**What the task asks**:
Within the records below is a range that opens at the line with "HSEsol predicts that" and closes at the line with "rVV10 gives the". Return that range word for word, both ends included, and only that range.

Records from a data source
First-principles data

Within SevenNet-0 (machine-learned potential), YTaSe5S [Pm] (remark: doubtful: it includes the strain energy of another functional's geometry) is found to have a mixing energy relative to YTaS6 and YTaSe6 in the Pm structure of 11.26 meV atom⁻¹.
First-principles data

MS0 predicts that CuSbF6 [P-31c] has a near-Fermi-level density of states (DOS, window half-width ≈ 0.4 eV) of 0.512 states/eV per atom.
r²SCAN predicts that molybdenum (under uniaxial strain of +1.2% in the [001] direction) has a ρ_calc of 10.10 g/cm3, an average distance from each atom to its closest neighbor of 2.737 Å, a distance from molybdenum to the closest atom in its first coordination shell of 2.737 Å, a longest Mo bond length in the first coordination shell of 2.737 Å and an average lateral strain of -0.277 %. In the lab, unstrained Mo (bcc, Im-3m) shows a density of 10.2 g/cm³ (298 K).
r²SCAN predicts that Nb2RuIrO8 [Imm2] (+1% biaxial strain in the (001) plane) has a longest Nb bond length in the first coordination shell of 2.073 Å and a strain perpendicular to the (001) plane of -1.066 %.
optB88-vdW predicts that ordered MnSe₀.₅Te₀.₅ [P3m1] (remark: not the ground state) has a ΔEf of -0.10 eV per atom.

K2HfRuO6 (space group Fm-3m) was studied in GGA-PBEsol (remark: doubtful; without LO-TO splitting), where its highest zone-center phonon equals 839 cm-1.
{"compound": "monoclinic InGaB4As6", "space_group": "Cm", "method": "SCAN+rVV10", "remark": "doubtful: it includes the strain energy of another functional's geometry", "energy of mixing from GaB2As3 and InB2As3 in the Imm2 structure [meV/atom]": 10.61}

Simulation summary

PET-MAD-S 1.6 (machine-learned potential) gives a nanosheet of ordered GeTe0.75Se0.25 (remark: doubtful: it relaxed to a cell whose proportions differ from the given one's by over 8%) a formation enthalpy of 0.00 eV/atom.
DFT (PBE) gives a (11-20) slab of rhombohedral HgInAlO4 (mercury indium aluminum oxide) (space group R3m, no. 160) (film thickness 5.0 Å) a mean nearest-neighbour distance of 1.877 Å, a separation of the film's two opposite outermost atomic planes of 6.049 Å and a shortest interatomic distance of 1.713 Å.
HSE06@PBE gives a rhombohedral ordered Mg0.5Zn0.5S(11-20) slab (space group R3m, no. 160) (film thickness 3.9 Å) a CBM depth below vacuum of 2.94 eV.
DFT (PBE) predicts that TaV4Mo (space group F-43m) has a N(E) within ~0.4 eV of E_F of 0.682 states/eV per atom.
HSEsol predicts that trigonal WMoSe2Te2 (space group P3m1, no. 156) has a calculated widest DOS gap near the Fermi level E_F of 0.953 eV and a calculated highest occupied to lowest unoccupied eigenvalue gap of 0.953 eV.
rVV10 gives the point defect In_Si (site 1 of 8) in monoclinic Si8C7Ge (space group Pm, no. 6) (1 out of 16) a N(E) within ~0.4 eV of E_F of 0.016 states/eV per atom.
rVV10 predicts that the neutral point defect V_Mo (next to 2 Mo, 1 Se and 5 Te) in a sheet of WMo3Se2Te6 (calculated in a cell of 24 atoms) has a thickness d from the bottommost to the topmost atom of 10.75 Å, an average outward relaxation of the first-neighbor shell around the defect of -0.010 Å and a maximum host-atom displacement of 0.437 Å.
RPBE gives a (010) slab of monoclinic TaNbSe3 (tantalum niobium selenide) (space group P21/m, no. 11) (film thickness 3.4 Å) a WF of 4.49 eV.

**Answer section**:
HSEsol predicts that trigonal WMoSe2Te2 (space group P3m1, no. 156) has a calculated widest DOS gap near the Fermi level E_F of 0.953 eV and a calculated highest occupied to lowest unoccupied eigenvalue gap of 0.953 eV.
rVV10 gives the point defect In_Si (site 1 of 8) in monoclinic Si8C7Ge (space group Pm, no. 6) (1 out of 16) a N(E) within ~0.4 eV of E_F of 0.016 states/eV per atom.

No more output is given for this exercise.